#### [Required action]
Each line of the records that holds the word "PBEsol" should be copied out.

#### [Given records]
Relaxed structures: Mg5STe4

Films of Mg5STe4 with (100) faces were cut to different thicknesses. Each has the bulk's composition, and bare surfaces. Indices refer to the conventional cell of the ordered crystal (I-4m2). The in-plane lattice was held at the bulk's, and all atoms relaxed.

The (100) surface of Mg5STe4 (I-4m2), 4.5 Å film, relaxed in r2SCAN:
20
Lattice="4.4832 0 0 0 31.0461 0 0 0 15.2395" pbc="T T F"
Te 0 1.496 5.699
Te 0 14.977 5.975
Te 0 19.917 6.398
Te 0 27.199 6.839
Mg 2.242 2.31 7.057
Mg 2.242 21.261 7.073
Mg 0 12.547 7.165
Mg 0 24.491 7.352
Mg 2.242 15.202 7.555
S 2.242 23.592 7.583
S 0 8.069 7.657
Mg 0 30.725 7.685
Mg 2.242 8.968 7.888
Mg 2.242 28.07 8.074
Mg 0 5.738 8.167
Mg 0 17.833 8.183
Te 2.242 11.676 8.401
Te 2.242 4.394 8.841
Te 2.242 30.5 9.264
Te 2.242 17.019 9.54

The (100) surface of Mg5STe4 (I-4m2), 4.5 Å film, relaxed in PBEsol:
20
Lattice="4.4776 0 0 0 30.7431 0 0 0 15.2395" pbc="T T F"
Te 0 1.501 5.711
Te 0 14.902 6.012
Te 0 19.73 6.368
Te 0 26.996 6.819
Mg 0 12.441 7.126
Mg 2.239 21.04 7.116
Mg 2.239 2.181 7.169
Mg 0 24.27 7.356
S 0 8.017 7.614
S 2.239 23.389 7.626
Mg 0 30.325 7.587
Mg 2.239 14.953 7.653
Mg 2.239 8.899 7.884
Mg 0 5.668 8.123
Mg 0 17.552 8.07
Mg 2.239 27.812 8.114
Te 2.239 11.624 8.421
Te 2.239 4.358 8.872
Te 2.239 30.274 9.227
Te 2.239 16.872 9.528

The (100) surface of Mg5STe4 (I-4m2), 6.7 Å film, relaxed in r2SCAN:
30
Lattice="4.4832 0 0 0 31.0461 0 0 0 17.479" pbc="T T F"
Te 0 1.496 6.302
Te 0 13.985 6.306
Te 0 20.553 6.312
Te 0 26.044 6.254
S 0 7.891 6.652
Mg 2.242 2.902 6.879
Mg 2.242 8.838 6.886
Mg 2.242 15.386 6.888
Mg 2.242 21.925 6.947
Mg 2.242 27.433 6.854
Mg 0 0.117 8.739
Te 2.242 4.941 8.739
Mg 0 6.642 8.739
Te 2.242 10.893 8.739
Mg 0 12.583 8.739
Te 2.242 17.437 8.739
Mg 0 19.147 8.739
S 2.242 23.554 8.739
Mg 0 24.735 8.739
Te 2.242 29.453 8.739
Mg 2.242 21.925 10.532
Mg 2.242 2.902 10.6
Mg 2.242 8.838 10.593
Mg 2.242 15.386 10.591
Mg 2.242 27.433 10.625
S 0 7.891 10.827
Te 0 1.496 11.177
Te 0 13.985 11.173
Te 0 20.553 11.167
Te 0 26.044 11.225

The (100) surface of Mg5STe4 (I-4m2), 6.7 Å film, relaxed in PBEsol:
30
Lattice="4.4776 0 0 0 30.7431 0 0 0 17.479" pbc="T T F"
Te 0 25.768 6.238
Te 0 1.473 6.289
Te 0 13.824 6.295
Te 0 20.348 6.299
S 0 7.798 6.625
Mg 2.239 2.876 6.896
Mg 2.239 8.737 6.895
Mg 2.239 15.22 6.912
Mg 2.239 27.149 6.876
Mg 2.239 21.718 6.96
Mg 0 0.143 8.739
Te 2.239 4.923 8.739
Mg 0 6.609 8.739
Te 2.239 10.789 8.739
Mg 0 12.471 8.739
Te 2.239 17.287 8.739
Mg 0 18.99 8.739
S 2.239 23.358 8.739
Mg 0 24.518 8.739
Te 2.239 29.182 8.739
Mg 2.239 21.718 10.519
Mg 2.239 2.876 10.583
Mg 2.239 8.737 10.584
Mg 2.239 15.22 10.567
Mg 2.239 27.149 10.603
S 0 7.798 10.854
Te 0 1.473 11.19
Te 0 13.824 11.184
Te 0 20.348 11.18
Te 0 25.768 11.241

The (100) surface of Mg5STe4 (I-4m2), 6.7 Å film, relaxed in HSE06:
30
Lattice="4.4802 0 0 0 31.0551 0 0 0 17.479" pbc="T T F"
Te 0 1.5 6.303
Te 0 13.985 6.307
Te 0 20.549 6.315
Te 0 26.057 6.259
S 0 7.894 6.652
Mg 2.24 2.907 6.882
Mg 2.24 8.842 6.89
Mg 2.24 15.386 6.891
Mg 2.24 27.447 6.861
Mg 2.24 21.919 6.958
Mg 0 0.125 8.739
Te 2.24 4.946 8.739
Mg 0 6.649 8.739
Te 2.24 10.897 8.739
Mg 0 12.587 8.739
Te 2.24 17.438 8.739
Mg 0 19.146 8.739
S 2.24 23.558 8.739
Mg 0 24.745 8.739
Te 2.24 29.469 8.739
Mg 2.24 21.919 10.521
Mg 2.24 2.907 10.597
Mg 2.24 8.842 10.589
Mg 2.24 15.386 10.588
Mg 2.24 27.447 10.618
S 0 7.894 10.827
Te 0 1.5 11.176
Te 0 13.985 11.172
Te 0 20.549 11.164
Te 0 26.057 11.22

The (100) surface of Mg5STe4 (I-4m2), 9.0 Å film, relaxed in r2SCAN:
40
Lattice="4.4832 0 0 0 31.0461 0 0 0 19.7184" pbc="T T F"
Te 0 14.204 5.89
S 0 7.752 6.215
Te 0 1.254 6.31
Mg 2.242 8.664 6.471
Te 0 20.859 6.56
Mg 2.242 15.44 6.789
Te 0 25.932 6.766
Mg 2.242 2.638 6.956
Mg 2.242 22.056 7.515
Mg 2.242 27.287 7.481
Mg 0 12.493 8.057
Te 2.242 10.834 8.179
Mg 0 6.519 8.286
Te 2.242 4.875 8.548
Mg 0 19.066 8.648
Te 2.242 17.377 8.746
Mg 0 0.032 8.787
Mg 0 24.696 9.246
Te 2.242 29.442 9.188
S 2.242 23.519 9.436
S 0 7.996 10.282
Mg 2.242 9.173 10.473
Te 0 13.919 10.53
Mg 2.242 15.555 10.931
Te 0 1.854 10.973
Mg 2.242 3.543 11.07
Te 0 20.398 11.17
Mg 2.242 22.042 11.432
Te 0 26.357 11.539
Mg 2.242 28.016 11.661
Mg 0 6.533 12.203
Mg 0 11.764 12.237
Mg 0 18.161 12.762
Mg 0 30.963 12.93
Te 2.242 10.409 12.953
Te 2.242 5.335 13.159
Mg 0 24.187 13.248
Te 2.242 16.777 13.408
S 2.242 23.276 13.503
Te 2.242 29.727 13.829

The (100) surface of Mg5STe4 (I-4m2), 9.0 Å film, relaxed in PBEsol:
40
Lattice="4.4776 0 0 0 30.7431 0 0 0 19.7184" pbc="T T F"
Te 0 14.067 5.878
S 0 7.66 6.197
Te 0 1.24 6.301
Mg 2.239 8.563 6.502
Te 0 20.674 6.523
Te 0 25.657 6.745
Mg 2.239 15.261 6.852
Mg 2.239 2.599 7.022
Mg 2.239 21.844 7.529
Mg 2.239 26.983 7.539
Mg 0 12.372 8.042
Te 2.239 10.729 8.206
Mg 0 6.472 8.289
Te 2.239 4.85 8.592
Mg 0 18.9 8.617
Mg 0 0.034 8.771
Te 2.239 17.226 8.776
Mg 0 24.453 9.226
Te 2.239 29.162 9.216
S 2.239 23.315 9.441
S 0 7.943 10.277
Mg 2.239 9.081 10.493
Te 0 13.79 10.502
Te 0 1.855 10.943
Mg 2.239 15.405 10.947
Mg 2.239 3.529 11.102
Te 0 20.222 11.127
Mg 2.239 21.843 11.43
Te 0 26.101 11.512
Mg 2.239 27.743 11.676
Mg 0 6.472 12.19
Mg 0 11.612 12.18
Mg 0 17.971 12.697
Mg 0 30.632 12.867
Te 2.239 10.286 12.974
Te 2.239 5.302 13.196
Mg 0 23.934 13.217
Te 2.239 16.612 13.417
S 2.239 23.032 13.521
Te 2.239 29.438 13.84

The (100) surface of Mg5STe4 (I-4m2), 9.0 Å film, relaxed in HSE06:
40
Lattice="4.4802 0 0 0 31.0551 0 0 0 19.7184" pbc="T T F"
Te 0 14.212 5.893
S 0 7.76 6.213
Te 0 1.259 6.306
Mg 2.24 8.674 6.475
Te 0 20.855 6.565
Mg 2.24 15.444 6.803
Te 0 25.945 6.769
Mg 2.24 2.641 6.96
Mg 2.24 22.043 7.537
Mg 2.24 27.296 7.493
Mg 0 12.497 8.054
Te 2.24 10.838 8.186
Mg 0 6.525 8.281
Te 2.24 4.878 8.551
Mg 0 19.065 8.652
Mg 0 0.029 8.776
Te 2.24 17.379 8.759
Mg 0 24.704 9.241
Te 2.24 29.453 9.194
S 2.24 23.525 9.439
S 0 7.998 10.28
Mg 2.24 9.176 10.477
Te 0 13.926 10.525
Mg 2.24 15.557 10.942
Te 0 1.852 10.959
Mg 2.24 3.538 11.067
Te 0 20.406 11.167
Mg 2.24 22.052 11.437
Te 0 26.366 11.532
Mg 2.24 28.025 11.665
Mg 0 6.515 12.182
Mg 0 11.768 12.226
Mg 0 18.169 12.758
Te 2.24 10.417 12.95
Mg 0 30.971 12.916
Te 2.24 5.328 13.153
Mg 0 24.201 13.244
Te 2.24 16.787 13.412
S 2.24 23.287 13.506
Te 2.24 29.74 13.826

#### [Result for this exercise]
The (100) surface of Mg5STe4 (I-4m2), 4.5 Å film, relaxed in PBEsol:
The (100) surface of Mg5STe4 (I-4m2), 6.7 Å film, relaxed in PBEsol:
The (100) surface of Mg5STe4 (I-4m2), 9.0 Å film, relaxed in PBEsol:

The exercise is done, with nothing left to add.